ASSIGNMENT: Set down all of the entries exactly, leaving nothing out.

RECORDS FOR THE EXERCISE:
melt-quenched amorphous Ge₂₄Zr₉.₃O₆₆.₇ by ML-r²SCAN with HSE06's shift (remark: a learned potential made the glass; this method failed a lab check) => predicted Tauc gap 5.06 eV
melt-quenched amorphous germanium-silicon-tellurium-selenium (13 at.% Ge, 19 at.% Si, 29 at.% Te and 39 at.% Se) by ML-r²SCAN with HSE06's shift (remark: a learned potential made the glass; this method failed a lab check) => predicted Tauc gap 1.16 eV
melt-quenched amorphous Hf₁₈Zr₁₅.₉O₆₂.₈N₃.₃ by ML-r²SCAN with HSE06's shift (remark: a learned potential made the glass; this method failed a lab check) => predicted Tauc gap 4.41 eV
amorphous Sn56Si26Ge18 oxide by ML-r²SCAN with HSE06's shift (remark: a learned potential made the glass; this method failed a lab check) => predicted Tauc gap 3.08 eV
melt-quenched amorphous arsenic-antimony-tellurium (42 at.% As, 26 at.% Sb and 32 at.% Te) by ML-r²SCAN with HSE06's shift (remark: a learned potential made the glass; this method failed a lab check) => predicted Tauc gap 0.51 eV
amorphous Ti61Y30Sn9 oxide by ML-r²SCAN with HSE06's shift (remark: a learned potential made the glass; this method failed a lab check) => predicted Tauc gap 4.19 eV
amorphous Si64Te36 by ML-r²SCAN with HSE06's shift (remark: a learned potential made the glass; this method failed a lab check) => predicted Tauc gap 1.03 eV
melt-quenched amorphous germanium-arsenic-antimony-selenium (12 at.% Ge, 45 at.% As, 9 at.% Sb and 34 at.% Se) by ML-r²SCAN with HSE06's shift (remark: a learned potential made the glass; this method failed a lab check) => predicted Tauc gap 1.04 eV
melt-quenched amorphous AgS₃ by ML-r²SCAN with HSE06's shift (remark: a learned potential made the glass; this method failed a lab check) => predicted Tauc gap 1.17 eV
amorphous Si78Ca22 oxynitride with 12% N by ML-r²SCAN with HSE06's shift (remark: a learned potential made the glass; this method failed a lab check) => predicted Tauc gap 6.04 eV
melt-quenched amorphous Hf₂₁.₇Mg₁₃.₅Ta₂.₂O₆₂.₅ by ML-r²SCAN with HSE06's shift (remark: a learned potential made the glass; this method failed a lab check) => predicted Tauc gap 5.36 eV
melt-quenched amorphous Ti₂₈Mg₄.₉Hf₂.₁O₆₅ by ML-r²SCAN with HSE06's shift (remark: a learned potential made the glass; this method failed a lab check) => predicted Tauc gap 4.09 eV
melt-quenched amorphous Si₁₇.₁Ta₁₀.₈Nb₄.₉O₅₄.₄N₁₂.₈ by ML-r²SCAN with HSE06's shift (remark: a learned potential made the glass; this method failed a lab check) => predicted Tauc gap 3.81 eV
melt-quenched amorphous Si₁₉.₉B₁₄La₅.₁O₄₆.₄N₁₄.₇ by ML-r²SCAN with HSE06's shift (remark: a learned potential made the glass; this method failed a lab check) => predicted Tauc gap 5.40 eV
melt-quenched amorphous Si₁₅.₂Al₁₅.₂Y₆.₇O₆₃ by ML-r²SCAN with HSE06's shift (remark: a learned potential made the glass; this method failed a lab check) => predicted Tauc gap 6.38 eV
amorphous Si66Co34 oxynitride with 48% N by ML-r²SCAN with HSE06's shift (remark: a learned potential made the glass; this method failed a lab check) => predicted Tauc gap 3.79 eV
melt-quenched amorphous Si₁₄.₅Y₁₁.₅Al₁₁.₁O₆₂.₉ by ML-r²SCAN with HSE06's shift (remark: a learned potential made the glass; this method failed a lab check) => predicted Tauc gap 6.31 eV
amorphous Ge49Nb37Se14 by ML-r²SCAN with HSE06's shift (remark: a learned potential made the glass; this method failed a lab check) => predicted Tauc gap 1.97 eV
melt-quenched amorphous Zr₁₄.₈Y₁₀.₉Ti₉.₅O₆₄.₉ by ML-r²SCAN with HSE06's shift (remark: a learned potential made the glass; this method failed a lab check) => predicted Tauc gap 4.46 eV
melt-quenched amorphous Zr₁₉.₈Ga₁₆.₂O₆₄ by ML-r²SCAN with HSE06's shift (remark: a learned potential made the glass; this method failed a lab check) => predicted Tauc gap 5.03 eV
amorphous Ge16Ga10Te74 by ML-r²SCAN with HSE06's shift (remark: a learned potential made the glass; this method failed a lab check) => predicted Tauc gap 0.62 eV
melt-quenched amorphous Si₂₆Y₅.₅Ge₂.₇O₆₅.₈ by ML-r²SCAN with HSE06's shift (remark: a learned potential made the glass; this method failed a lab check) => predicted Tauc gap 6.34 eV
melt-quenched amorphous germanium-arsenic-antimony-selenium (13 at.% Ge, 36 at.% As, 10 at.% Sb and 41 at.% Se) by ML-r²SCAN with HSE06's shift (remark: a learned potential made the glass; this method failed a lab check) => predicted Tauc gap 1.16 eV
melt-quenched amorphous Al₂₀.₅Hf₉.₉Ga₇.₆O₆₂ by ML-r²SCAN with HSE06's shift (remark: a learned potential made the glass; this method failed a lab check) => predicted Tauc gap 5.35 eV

ANSWER BELOW:
melt-quenched amorphous Ge₂₄Zr₉.₃O₆₆.₇ by ML-r²SCAN with HSE06's shift (remark: a learned potential made the glass; this method failed a lab check) => predicted Tauc gap 5.06 eV
melt-quenched amorphous germanium-silicon-tellurium-selenium (13 at.% Ge, 19 at.% Si, 29 at.% Te and 39 at.% Se) by ML-r²SCAN with HSE06's shift (remark: a learned potential made the glass; this method failed a lab check) => predicted Tauc gap 1.16 eV
melt-quenched amorphous Hf₁₈Zr₁₅.₉O₆₂.₈N₃.₃ by ML-r²SCAN with HSE06's shift (remark: a learned potential made the glass; this method failed a lab check) => predicted Tauc gap 4.41 eV
amorphous Sn56Si26Ge18 oxide by ML-r²SCAN with HSE06's shift (remark: a learned potential made the glass; this method failed a lab check) => predicted Tauc gap 3.08 eV
melt-quenched amorphous arsenic-antimony-tellurium (42 at.% As, 26 at.% Sb and 32 at.% Te) by ML-r²SCAN with HSE06's shift (remark: a learned potential made the glass; this method failed a lab check) => predicted Tauc gap 0.51 eV
amorphous Ti61Y30Sn9 oxide by ML-r²SCAN with HSE06's shift (remark: a learned potential made the glass; this method failed a lab check) => predicted Tauc gap 4.19 eV
amorphous Si64Te36 by ML-r²SCAN with HSE06's shift (remark: a learned potential made the glass; this method failed a lab check) => predicted Tauc gap 1.03 eV
melt-quenched amorphous germanium-arsenic-antimony-selenium (12 at.% Ge, 45 at.% As, 9 at.% Sb and 34 at.% Se) by ML-r²SCAN with HSE06's shift (remark: a learned potential made the glass; this method failed a lab check) => predicted Tauc gap 1.04 eV
melt-quenched amorphous AgS₃ by ML-r²SCAN with HSE06's shift (remark: a learned potential made the glass; this method failed a lab check) => predicted Tauc gap 1.17 eV
amorphous Si78Ca22 oxynitride with 12% N by ML-r²SCAN with HSE06's shift (remark: a learned potential made the glass; this method failed a lab check) => predicted Tauc gap 6.04 eV
melt-quenched amorphous Hf₂₁.₇Mg₁₃.₅Ta₂.₂O₆₂.₅ by ML-r²SCAN with HSE06's shift (remark: a learned potential made the glass; this method failed a lab check) => predicted Tauc gap 5.36 eV
melt-quenched amorphous Ti₂₈Mg₄.₉Hf₂.₁O₆₅ by ML-r²SCAN with HSE06's shift (remark: a learned potential made the glass; this method failed a lab check) => predicted Tauc gap 4.09 eV
melt-quenched amorphous Si₁₇.₁Ta₁₀.₈Nb₄.₉O₅₄.₄N₁₂.₈ by ML-r²SCAN with HSE06's shift (remark: a learned potential made the glass; this method failed a lab check) => predicted Tauc gap 3.81 eV
melt-quenched amorphous Si₁₉.₉B₁₄La₅.₁O₄₆.₄N₁₄.₇ by ML-r²SCAN with HSE06's shift (remark: a learned potential made the glass; this method failed a lab check) => predicted Tauc gap 5.40 eV
melt-quenched amorphous Si₁₅.₂Al₁₅.₂Y₆.₇O₆₃ by ML-r²SCAN with HSE06's shift (remark: a learned potential made the glass; this method failed a lab check) => predicted Tauc gap 6.38 eV
amorphous Si66Co34 oxynitride with 48% N by ML-r²SCAN with HSE06's shift (remark: a learned potential made the glass; this method failed a lab check) => predicted Tauc gap 3.79 eV
melt-quenched amorphous Si₁₄.₅Y₁₁.₅Al₁₁.₁O₆₂.₉ by ML-r²SCAN with HSE06's shift (remark: a learned potential made the glass; this method failed a lab check) => predicted Tauc gap 6.31 eV
amorphous Ge49Nb37Se14 by ML-r²SCAN with HSE06's shift (remark: a learned potential made the glass; this method failed a lab check) => predicted Tauc gap 1.97 eV
melt-quenched amorphous Zr₁₄.₈Y₁₀.₉Ti₉.₅O₆₄.₉ by ML-r²SCAN with HSE06's shift (remark: a learned potential made the glass; this method failed a lab check) => predicted Tauc gap 4.46 eV
melt-quenched amorphous Zr₁₉.₈Ga₁₆.₂O₆₄ by ML-r²SCAN with HSE06's shift (remark: a learned potential made the glass; this method failed a lab check) => predicted Tauc gap 5.03 eV
amorphous Ge16Ga10Te74 by ML-r²SCAN with HSE06's shift (remark: a learned potential made the glass; this method failed a lab check) => predicted Tauc gap 0.62 eV
melt-quenched amorphous Si₂₆Y₅.₅Ge₂.₇O₆₅.₈ by ML-r²SCAN with HSE06's shift (remark: a learned potential made the glass; this method failed a lab check) => predicted Tauc gap 6.34 eV
melt-quenched amorphous germanium-arsenic-antimony-selenium (13 at.% Ge, 36 at.% As, 10 at.% Sb and 41 at.% Se) by ML-r²SCAN with HSE06's shift (remark: a learned potential made the glass; this method failed a lab check) => predicted Tauc gap 1.16 eV
melt-quenched amorphous Al₂₀.₅Hf₉.₉Ga₇.₆O₆₂ by ML-r²SCAN with HSE06's shift (remark: a learned potential made the glass; this method failed a lab check) => predicted Tauc gap 5.35 eV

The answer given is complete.